* _TASK OBJECTIVE_: Scan the data. Collect each line that contains the word "PBEsol".

Records from a data source:
□ □ □

DFT results

Within r²SCAN+rVV10, Ac<sub>2</sub>GeI<sub>2</sub> [R-3m] is found to have a volume per atom of 41.2 Å³/atom.
PbPd [P6<sub>3</sub>/mmc] was studied in PBEsol, where its ΔE<sub>f</sub> equals -0.24 eV/atom.
GeO2 [I41/amd] was studied in r2SCAN, where its net magnetic moment μ equals 0.00 Bohr magnetons per atom.
wurtzite beryllium sulphide [P6<sub>3</sub>mc] was studied in HSE06, where its ΔE<sub>f</sub> equals -1.19 eV/atom. Experiment gives BeS (zincblende, F-43m) a formation enthalpy of -56 kcal/mol (298.15 K, solution calorimetry).
Within r²SCAN+rVV10, LiVMo3O12 [P1] is found to have a net magnetic moment μ of 0.00 Bohr magnetons per atom.
Within HSE06, Nb<sub>2</sub>AgLiO<sub>6</sub> [Cc] is found to have a calculated minimum vertical gap between the valence and conduction bands of 3.28 eV.
Within r²SCAN+rVV10, for the best-conducting or the mean polarisation, PtSrP [P6<sub>3</sub>/mmc] is found to have a lowest plasmon energy ħω_p (highest-conductivity or averaged polarization) of 3.45 eV.
Within a calculation of masses (PBEsol's bands fitted to HSE06's, with spin-orbit coupling), SiAsH [P3m1] is found to have an n-type Fermi surface complexity factor N<sub>v</sub>*K* from HSE06 of 6.9, a HSE06 electron DOS mass of 1.05 m₀, a smallest principal electron effective mass (HSE06) of 0.22 m₀, a largest principal electron effective mass (HSE06) of 0.81 m₀, a HSE06 minimum direct CB1–CB2 splitting near the CBM of 1.25 eV and an assured HSE06 conduction-band complexity factor of 6.9.
calcite-type gallium borate [R-3c] was studied in r2SCAN, where its conduction-band effective mass equals 0.59 m₀.
Sn<sub>5</sub>MoSe<sub>2</sub> [P-3m1] was studied in r²SCAN+rVV10, where its net magnetic moment μ equals 0.00 Bohr magnetons per atom.
BaZnSn [P63/mmc] was studied in r2SCAN, where its net magnetic moment μ equals 0.00 Bohr magnetons per atom.
KSb<sub>3</sub>O<sub>5</sub> [P2<sub>1</sub>/c] was studied in r2SCAN, where its electronic dielectric constant equals 3.89, its lowest optical phonon frequency at Γ equals 35 cm⁻¹, its top of the phonon spectrum at Γ with the LO–TO correction applied equals 731 cm⁻¹ and its mean polar phonon frequency equals 114 cm⁻¹.
RhBO<sub>3</sub> [R-3c] (temperature: 300, grain: 20) was studied in Boltzmann equation in PET-MAD, on a structure that the potential relaxed and DFT didn't, where its average lattice thermal conductivity at room temperature from the Boltzmann transport equation with a machine-learned potential equals 53.62 W/m-K, its κ<sub>ph</sub> at room temperature along the most thermally conductive direction, from the BTE using a machine learning potential (MLP) equals 55.76 W/m-K, its lattice contribution to the thermal conductivity at room temperature, minimized over direction (Boltzmann equation, ML interatomic potential) equals 49.34 W/m-K, its lattice thermal conductivity anisotropy ratio κ<sub>max</sub>/κ<sub>min</sub> at room temperature (BTE, machine-learned potential) equals 1.13, its Tr(κ<sub>L</sub>)/3 of the isotope-pure crystal at room temperature from the phonon Boltzmann equation with an ML interatomic potential equals 53.82 W/m-K and its mean ratio of phonon linewidth to phonon frequency at room temperature from the Boltzmann equation with MLIP force constants equals 0.6 %.
Within r2SCAN, Hg<sub>2</sub>NiLa [Cmcm] is found to have a ΔE<sub>f</sub> of -0.42 eV/atom.
Within rev-vdW-DF2, O3-ScNaO<sub>2</sub> is found to have a density of 3.54 g cm⁻³.
Within r2SCAN, GaNiY [Pnma] is found to have a density of 6.75 g cm⁻³, an E<sub>compound</sub> − E<sub>competing</sub> phases of -27 meV per atom, a cohesive energy (E<sub>coh</sub>) of 4.53 eV/atom and an electronic density of states at the Fermi level N(E<sub>F</sub>) of 0.60 per eV per atom.
Within r2SCAN, ZnICl [Cmc21] is found to have a density of 3.81 g cm⁻³, an E<sub>compound</sub> − E<sub>competing</sub> phases of 0 meV per atom and a cohesive energy (E<sub>coh</sub>) of 2.39 eV/atom.
Within r2SCAN, SnNa<sub>6</sub>Sb [P3m1] is found to have a ΔE<sub>f</sub> of -0.37 eV/atom.
Within r²SCAN+rVV10, Bi<sub>5</sub>O<sub>4</sub>S<sub>2</sub>Cl<sub>3</sub> [I4mm] is found to have a conduction-band effective mass of 0.27 m₀.
BaZnGe [P63/mmc] was studied in PBEsol, quasi-harmonic to first order, where its PBEsol coefficient of linear thermal expansion (CLTE) at room temperature, averaged over the three axes equals 15.1 ppm/°C, its average α<sub>L</sub> (PBEsol, 300–1000 K) equals 15.4 ppm/°C, its mode-averaged Grüneisen parameter at room temperature calculated with the PBEsol functional equals 1.33 and its (∂P/∂T)_V at room temperature from PBEsol equals 2.02 MPa/K.
Ti3Fe4Zn [Im-3m] was studied in r2SCAN, where its current spin polarization equals 72 %, its minimum directional plasma frequency equals 4.29 eV, its ω<sub>p</sub> (maximum over directions) equals 4.29 eV, its resistivity–mean free path product equals 12.6 10⁻¹⁶ Ω m², its ρλ figure of merit along the optimum axis equals 12.6 10⁻¹⁶ Ω m² and its ρλ figure of merit along the least favorable axis equals 12.6 10⁻¹⁶ Ω m².
NbGeSb [P4/nmm] was studied in r2SCAN, where its root-mean-square band velocity at E<sub>F</sub> equals 3.88 10⁵ m/s and its largest plasma frequency divided by the smallest equals 1.11.
Within r2SCAN, half-Heusler LiMgSb [F-43m] is found to have an electron density-of-states effective mass of 0.67 m₀, a m*<sub>e</sub> along the lightest axis of 0.31 m₀, an electron effective mass in the heaviest direction of 0.31 m₀, a CB to CB+1 separation ΔE at the CBM k-point of 0.98 eV, a valence-band DOS effective mass of 1.84 m₀ and a minimum eigenvalue of the hole effective-mass tensor of 0.48 m₀.
Within r2SCAN, copper(I) vanadate (Cu<sub>3</sub>VO<sub>4</sub>) [I-42m] is found to have a volume per atom of 11.5 Å³/atom.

□ □ □

* _TASK RESULT_:
PbPd [P6<sub>3</sub>/mmc] was studied in PBEsol, where its ΔE<sub>f</sub> equals -0.24 eV/atom.
Within a calculation of masses (PBEsol's bands fitted to HSE06's, with spin-orbit coupling), SiAsH [P3m1] is found to have an n-type Fermi surface complexity factor N<sub>v</sub>*K* from HSE06 of 6.9, a HSE06 electron DOS mass of 1.05 m₀, a smallest principal electron effective mass (HSE06) of 0.22 m₀, a largest principal electron effective mass (HSE06) of 0.81 m₀, a HSE06 minimum direct CB1–CB2 splitting near the CBM of 1.25 eV and an assured HSE06 conduction-band complexity factor of 6.9.
BaZnGe [P63/mmc] was studied in PBEsol, quasi-harmonic to first order, where its PBEsol coefficient of linear thermal expansion (CLTE) at room temperature, averaged over the three axes equals 15.1 ppm/°C, its average α<sub>L</sub> (PBEsol, 300–1000 K) equals 15.4 ppm/°C, its mode-averaged Grüneisen parameter at room temperature calculated with the PBEsol functional equals 1.33 and its (∂P/∂T)_V at room temperature from PBEsol equals 2.02 MPa/K.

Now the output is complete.